(PROBLEM TO WORK ON): Look below for the line holding "Formula & Space" and the line holding "Sr$_6$Zn$_2$Al & Immm". Transcribe exactly those lines and all lines between them, nothing more.

** Opening DATA TO PROCESS block **

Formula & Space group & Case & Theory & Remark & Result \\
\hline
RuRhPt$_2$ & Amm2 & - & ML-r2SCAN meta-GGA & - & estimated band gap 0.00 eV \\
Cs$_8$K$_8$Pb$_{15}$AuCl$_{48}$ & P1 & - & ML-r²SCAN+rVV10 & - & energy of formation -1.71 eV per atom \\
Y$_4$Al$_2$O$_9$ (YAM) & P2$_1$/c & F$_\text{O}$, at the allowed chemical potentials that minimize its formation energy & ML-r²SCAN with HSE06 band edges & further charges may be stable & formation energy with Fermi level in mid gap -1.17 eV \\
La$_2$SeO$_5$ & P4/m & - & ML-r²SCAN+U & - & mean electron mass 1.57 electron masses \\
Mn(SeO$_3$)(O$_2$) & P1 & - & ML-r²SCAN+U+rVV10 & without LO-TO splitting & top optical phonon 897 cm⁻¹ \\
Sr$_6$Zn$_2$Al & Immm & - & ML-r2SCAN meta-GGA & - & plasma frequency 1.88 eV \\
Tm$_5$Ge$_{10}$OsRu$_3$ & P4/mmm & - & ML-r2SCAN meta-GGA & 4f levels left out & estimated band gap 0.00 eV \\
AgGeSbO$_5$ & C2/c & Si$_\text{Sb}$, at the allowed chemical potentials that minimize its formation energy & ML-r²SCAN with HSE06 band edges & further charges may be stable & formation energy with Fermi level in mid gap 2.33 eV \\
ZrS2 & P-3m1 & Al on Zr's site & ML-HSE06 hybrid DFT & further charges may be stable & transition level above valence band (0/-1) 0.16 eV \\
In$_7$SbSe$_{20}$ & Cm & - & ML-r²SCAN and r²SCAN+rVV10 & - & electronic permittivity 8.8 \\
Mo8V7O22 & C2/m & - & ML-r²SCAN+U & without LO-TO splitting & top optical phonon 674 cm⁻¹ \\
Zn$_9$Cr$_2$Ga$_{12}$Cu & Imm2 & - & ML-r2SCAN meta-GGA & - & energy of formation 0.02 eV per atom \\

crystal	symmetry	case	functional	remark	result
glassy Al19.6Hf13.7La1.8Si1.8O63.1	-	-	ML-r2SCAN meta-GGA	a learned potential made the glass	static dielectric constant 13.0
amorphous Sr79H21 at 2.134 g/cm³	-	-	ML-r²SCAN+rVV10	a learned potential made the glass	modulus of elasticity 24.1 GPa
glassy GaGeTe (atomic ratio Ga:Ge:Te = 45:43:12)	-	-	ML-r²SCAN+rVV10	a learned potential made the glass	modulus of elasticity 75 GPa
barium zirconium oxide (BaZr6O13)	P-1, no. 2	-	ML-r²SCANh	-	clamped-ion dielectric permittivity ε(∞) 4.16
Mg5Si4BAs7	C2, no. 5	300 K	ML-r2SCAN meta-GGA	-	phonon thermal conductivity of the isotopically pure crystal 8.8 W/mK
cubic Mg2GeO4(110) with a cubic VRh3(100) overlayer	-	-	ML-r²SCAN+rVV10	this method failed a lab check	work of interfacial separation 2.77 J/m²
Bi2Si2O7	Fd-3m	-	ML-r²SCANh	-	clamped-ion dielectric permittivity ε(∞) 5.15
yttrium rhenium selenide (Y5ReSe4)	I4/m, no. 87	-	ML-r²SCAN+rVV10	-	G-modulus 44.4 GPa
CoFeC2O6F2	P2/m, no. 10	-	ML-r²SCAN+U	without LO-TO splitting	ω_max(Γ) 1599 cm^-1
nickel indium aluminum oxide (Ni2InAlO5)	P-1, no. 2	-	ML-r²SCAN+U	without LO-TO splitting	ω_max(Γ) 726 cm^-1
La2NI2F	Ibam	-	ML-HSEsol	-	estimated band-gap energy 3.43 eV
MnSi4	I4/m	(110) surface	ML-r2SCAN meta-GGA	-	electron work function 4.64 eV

** Closing DATA TO PROCESS block **
** Opening DATA TO PROCESS block **

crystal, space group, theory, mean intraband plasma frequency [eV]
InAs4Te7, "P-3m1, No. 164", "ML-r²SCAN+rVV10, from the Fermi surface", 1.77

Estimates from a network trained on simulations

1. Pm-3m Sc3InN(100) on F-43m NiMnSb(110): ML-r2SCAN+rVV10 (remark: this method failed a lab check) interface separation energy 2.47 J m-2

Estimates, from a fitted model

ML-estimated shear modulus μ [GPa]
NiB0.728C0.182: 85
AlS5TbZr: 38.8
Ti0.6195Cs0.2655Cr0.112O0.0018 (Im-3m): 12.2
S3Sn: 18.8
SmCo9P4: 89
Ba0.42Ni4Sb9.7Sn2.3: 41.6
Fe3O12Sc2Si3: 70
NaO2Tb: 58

** Closing DATA TO PROCESS block **
** Opening DATA TO PROCESS block **

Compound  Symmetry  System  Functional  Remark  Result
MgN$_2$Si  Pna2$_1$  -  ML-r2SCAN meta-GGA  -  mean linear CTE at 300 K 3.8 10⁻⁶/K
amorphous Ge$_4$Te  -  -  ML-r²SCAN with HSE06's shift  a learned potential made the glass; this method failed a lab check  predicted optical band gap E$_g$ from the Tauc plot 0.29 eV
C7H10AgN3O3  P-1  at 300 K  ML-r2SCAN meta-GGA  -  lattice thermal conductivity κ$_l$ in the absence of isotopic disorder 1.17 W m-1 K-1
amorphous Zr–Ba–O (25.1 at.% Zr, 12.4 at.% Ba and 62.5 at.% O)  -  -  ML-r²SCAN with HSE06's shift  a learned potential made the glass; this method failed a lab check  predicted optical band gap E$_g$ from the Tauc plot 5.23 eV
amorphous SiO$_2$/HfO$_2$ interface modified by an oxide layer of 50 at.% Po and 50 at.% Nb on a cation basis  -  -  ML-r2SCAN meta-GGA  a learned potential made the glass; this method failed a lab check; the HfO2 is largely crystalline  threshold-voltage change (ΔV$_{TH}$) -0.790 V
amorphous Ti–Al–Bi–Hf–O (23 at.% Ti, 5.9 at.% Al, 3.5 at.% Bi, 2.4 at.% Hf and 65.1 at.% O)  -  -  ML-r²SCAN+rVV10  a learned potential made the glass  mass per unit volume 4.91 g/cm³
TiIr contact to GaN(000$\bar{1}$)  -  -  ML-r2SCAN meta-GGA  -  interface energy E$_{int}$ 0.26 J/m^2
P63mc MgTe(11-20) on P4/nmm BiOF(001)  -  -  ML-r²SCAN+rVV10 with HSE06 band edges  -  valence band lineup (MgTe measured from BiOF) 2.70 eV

** Closing DATA TO PROCESS block **

(RESPONSE BELOW):
Formula & Space group & Case & Theory & Remark & Result \\
\hline
RuRhPt$_2$ & Amm2 & - & ML-r2SCAN meta-GGA & - & estimated band gap 0.00 eV \\
Cs$_8$K$_8$Pb$_{15}$AuCl$_{48}$ & P1 & - & ML-r²SCAN+rVV10 & - & energy of formation -1.71 eV per atom \\
Y$_4$Al$_2$O$_9$ (YAM) & P2$_1$/c & F$_\text{O}$, at the allowed chemical potentials that minimize its formation energy & ML-r²SCAN with HSE06 band edges & further charges may be stable & formation energy with Fermi level in mid gap -1.17 eV \\
La$_2$SeO$_5$ & P4/m & - & ML-r²SCAN+U & - & mean electron mass 1.57 electron masses \\
Mn(SeO$_3$)(O$_2$) & P1 & - & ML-r²SCAN+U+rVV10 & without LO-TO splitting & top optical phonon 897 cm⁻¹ \\
Sr$_6$Zn$_2$Al & Immm & - & ML-r2SCAN meta-GGA & - & plasma frequency 1.88 eV \\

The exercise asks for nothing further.